*Exercise description*:
If a line in the entries contains the word "maxima", list it.

*Given data*:
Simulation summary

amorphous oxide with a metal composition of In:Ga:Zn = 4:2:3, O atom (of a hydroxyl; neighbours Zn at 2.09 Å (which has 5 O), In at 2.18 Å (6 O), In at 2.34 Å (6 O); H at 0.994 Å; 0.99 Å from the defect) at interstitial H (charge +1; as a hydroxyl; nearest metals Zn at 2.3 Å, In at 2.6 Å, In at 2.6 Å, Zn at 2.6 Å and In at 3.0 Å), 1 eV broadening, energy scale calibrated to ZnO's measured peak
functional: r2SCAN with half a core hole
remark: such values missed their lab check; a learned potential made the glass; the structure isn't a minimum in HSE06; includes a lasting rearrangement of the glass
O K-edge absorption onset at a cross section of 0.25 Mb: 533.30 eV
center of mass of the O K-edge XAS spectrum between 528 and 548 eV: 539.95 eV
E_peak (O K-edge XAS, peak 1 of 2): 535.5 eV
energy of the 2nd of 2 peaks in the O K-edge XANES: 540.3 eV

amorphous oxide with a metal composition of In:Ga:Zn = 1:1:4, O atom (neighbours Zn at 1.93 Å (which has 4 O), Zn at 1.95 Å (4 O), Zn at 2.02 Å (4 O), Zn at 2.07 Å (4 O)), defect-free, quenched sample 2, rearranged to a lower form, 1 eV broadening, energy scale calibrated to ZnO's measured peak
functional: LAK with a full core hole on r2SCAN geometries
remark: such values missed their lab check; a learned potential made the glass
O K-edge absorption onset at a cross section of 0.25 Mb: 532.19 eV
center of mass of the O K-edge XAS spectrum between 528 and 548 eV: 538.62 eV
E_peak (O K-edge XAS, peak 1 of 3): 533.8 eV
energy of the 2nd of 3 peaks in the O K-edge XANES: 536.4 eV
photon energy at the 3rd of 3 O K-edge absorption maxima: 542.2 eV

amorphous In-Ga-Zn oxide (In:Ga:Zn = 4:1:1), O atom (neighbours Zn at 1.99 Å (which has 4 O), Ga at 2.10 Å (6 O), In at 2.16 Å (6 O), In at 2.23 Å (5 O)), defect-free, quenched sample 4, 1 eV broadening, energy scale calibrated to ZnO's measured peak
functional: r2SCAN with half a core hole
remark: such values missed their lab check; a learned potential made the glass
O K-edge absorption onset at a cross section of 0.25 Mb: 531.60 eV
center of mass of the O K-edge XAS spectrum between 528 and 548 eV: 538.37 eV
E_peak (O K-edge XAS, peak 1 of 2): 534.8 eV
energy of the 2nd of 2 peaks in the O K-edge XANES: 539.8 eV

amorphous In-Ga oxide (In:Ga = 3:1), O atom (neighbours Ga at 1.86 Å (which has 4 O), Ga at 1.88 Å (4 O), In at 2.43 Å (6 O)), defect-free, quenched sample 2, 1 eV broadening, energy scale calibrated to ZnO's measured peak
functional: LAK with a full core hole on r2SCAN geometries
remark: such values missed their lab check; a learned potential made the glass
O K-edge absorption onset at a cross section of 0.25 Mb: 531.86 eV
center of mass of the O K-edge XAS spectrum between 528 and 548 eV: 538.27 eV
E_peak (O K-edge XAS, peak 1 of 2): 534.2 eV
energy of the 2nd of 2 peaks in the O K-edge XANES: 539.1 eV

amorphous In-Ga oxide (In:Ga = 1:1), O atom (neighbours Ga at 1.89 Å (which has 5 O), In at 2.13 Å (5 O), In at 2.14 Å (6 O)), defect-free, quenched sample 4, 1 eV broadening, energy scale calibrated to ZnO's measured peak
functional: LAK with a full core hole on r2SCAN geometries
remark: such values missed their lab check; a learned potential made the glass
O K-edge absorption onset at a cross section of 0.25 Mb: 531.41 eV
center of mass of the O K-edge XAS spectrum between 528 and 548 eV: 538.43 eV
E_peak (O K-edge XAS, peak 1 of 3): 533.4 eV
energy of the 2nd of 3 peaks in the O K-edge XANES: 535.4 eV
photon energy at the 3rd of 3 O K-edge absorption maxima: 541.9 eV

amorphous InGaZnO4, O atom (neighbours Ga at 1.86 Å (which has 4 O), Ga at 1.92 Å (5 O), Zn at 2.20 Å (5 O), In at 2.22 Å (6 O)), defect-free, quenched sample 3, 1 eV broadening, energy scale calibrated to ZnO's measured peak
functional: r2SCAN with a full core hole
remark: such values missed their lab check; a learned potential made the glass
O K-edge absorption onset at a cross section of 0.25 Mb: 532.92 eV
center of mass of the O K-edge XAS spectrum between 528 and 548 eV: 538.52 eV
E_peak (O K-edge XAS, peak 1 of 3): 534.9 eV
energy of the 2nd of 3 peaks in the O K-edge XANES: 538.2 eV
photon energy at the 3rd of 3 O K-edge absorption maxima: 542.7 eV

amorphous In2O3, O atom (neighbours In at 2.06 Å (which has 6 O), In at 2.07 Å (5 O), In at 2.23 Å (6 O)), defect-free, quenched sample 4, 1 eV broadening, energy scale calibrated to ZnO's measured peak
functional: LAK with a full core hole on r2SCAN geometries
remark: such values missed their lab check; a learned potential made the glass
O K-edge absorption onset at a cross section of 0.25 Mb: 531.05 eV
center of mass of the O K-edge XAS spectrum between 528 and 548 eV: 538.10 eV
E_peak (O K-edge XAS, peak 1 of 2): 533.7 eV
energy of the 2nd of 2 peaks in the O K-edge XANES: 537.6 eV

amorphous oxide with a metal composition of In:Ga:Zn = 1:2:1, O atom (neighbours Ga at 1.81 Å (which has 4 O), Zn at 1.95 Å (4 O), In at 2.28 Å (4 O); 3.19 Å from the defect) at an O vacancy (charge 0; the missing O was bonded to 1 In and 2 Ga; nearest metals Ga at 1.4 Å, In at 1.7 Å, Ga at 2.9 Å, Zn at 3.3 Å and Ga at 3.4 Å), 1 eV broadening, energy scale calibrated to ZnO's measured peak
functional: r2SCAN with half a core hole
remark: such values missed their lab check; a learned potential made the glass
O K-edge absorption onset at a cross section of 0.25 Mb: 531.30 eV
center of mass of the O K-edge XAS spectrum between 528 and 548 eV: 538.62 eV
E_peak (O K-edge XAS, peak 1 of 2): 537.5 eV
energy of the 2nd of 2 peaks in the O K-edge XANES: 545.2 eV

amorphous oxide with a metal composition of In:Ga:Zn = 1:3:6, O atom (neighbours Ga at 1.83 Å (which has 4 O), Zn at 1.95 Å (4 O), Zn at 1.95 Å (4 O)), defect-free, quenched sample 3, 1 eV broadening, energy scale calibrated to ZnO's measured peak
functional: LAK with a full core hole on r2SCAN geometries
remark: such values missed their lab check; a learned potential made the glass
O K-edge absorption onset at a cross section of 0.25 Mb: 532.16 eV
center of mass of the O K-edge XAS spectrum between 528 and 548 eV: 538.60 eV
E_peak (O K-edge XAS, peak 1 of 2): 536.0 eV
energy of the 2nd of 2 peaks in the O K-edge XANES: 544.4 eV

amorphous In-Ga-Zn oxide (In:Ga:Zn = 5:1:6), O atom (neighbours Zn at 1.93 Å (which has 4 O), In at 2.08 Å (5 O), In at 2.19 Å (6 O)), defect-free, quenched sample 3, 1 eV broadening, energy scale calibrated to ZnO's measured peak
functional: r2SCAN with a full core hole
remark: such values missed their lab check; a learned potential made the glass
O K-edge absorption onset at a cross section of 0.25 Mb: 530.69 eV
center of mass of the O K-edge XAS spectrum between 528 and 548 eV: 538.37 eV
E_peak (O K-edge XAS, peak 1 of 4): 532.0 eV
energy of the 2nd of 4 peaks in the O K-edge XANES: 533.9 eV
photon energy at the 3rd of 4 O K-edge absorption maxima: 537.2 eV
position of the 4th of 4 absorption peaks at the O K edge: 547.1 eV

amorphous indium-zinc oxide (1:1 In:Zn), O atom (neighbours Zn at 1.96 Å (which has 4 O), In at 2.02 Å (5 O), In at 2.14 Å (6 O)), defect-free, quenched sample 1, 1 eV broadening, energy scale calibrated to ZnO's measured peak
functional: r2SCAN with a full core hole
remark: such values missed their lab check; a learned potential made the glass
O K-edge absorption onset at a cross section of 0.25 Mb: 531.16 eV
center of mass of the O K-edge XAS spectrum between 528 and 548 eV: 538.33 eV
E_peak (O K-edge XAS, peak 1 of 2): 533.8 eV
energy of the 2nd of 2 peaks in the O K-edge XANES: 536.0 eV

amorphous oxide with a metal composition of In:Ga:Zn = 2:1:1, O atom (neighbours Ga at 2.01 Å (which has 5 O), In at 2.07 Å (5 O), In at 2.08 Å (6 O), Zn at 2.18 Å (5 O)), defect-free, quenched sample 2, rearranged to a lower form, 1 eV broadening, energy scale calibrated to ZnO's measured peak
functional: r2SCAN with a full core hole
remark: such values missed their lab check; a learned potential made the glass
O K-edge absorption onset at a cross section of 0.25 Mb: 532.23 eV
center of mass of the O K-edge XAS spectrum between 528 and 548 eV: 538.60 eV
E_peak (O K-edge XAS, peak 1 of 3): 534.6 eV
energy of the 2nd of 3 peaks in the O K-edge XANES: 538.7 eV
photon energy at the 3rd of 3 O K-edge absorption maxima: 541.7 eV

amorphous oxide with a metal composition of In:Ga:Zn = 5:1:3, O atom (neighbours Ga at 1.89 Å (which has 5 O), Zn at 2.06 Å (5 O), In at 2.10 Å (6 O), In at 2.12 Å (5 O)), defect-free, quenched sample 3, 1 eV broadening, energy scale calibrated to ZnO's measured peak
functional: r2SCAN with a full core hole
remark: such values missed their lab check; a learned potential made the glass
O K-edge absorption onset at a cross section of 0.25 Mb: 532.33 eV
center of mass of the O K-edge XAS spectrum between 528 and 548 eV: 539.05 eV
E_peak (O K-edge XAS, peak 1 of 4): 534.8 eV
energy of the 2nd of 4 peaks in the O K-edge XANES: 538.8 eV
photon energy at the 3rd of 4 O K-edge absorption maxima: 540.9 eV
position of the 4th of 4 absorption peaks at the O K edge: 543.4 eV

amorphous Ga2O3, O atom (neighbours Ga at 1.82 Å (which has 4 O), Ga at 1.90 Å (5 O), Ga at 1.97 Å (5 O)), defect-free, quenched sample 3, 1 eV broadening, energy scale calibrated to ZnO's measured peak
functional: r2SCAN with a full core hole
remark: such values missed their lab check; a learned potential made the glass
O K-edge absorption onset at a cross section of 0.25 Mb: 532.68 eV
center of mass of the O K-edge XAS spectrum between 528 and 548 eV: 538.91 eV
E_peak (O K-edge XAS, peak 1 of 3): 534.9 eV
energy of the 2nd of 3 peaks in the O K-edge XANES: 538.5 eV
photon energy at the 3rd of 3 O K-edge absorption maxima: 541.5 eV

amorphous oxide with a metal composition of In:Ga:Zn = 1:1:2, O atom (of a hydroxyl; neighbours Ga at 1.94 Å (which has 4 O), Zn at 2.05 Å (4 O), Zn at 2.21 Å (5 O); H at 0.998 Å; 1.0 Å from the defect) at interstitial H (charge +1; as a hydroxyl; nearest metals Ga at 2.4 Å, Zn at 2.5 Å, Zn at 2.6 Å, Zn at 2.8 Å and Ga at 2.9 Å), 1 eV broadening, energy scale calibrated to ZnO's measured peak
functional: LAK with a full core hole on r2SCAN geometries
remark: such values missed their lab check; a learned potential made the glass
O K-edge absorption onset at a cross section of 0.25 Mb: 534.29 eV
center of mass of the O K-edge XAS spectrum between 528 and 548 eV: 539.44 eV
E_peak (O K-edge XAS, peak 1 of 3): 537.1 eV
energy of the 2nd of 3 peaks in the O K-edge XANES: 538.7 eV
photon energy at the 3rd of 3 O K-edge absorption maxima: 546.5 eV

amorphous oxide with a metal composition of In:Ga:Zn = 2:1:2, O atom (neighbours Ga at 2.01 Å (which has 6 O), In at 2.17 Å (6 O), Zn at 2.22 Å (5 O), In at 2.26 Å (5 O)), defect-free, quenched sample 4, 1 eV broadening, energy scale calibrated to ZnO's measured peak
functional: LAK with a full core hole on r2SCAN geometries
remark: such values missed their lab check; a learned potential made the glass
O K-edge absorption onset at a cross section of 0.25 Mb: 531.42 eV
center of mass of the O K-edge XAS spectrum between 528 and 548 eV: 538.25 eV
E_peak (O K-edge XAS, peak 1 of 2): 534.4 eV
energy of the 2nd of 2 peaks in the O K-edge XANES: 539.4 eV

*Exercise output*:
photon energy at the 3rd of 3 O K-edge absorption maxima: 542.2 eV
photon energy at the 3rd of 3 O K-edge absorption maxima: 541.9 eV
photon energy at the 3rd of 3 O K-edge absorption maxima: 542.7 eV
photon energy at the 3rd of 4 O K-edge absorption maxima: 537.2 eV
photon energy at the 3rd of 3 O K-edge absorption maxima: 541.7 eV
photon energy at the 3rd of 4 O K-edge absorption maxima: 540.9 eV
photon energy at the 3rd of 3 O K-edge absorption maxima: 541.5 eV
photon energy at the 3rd of 3 O K-edge absorption maxima: 546.5 eV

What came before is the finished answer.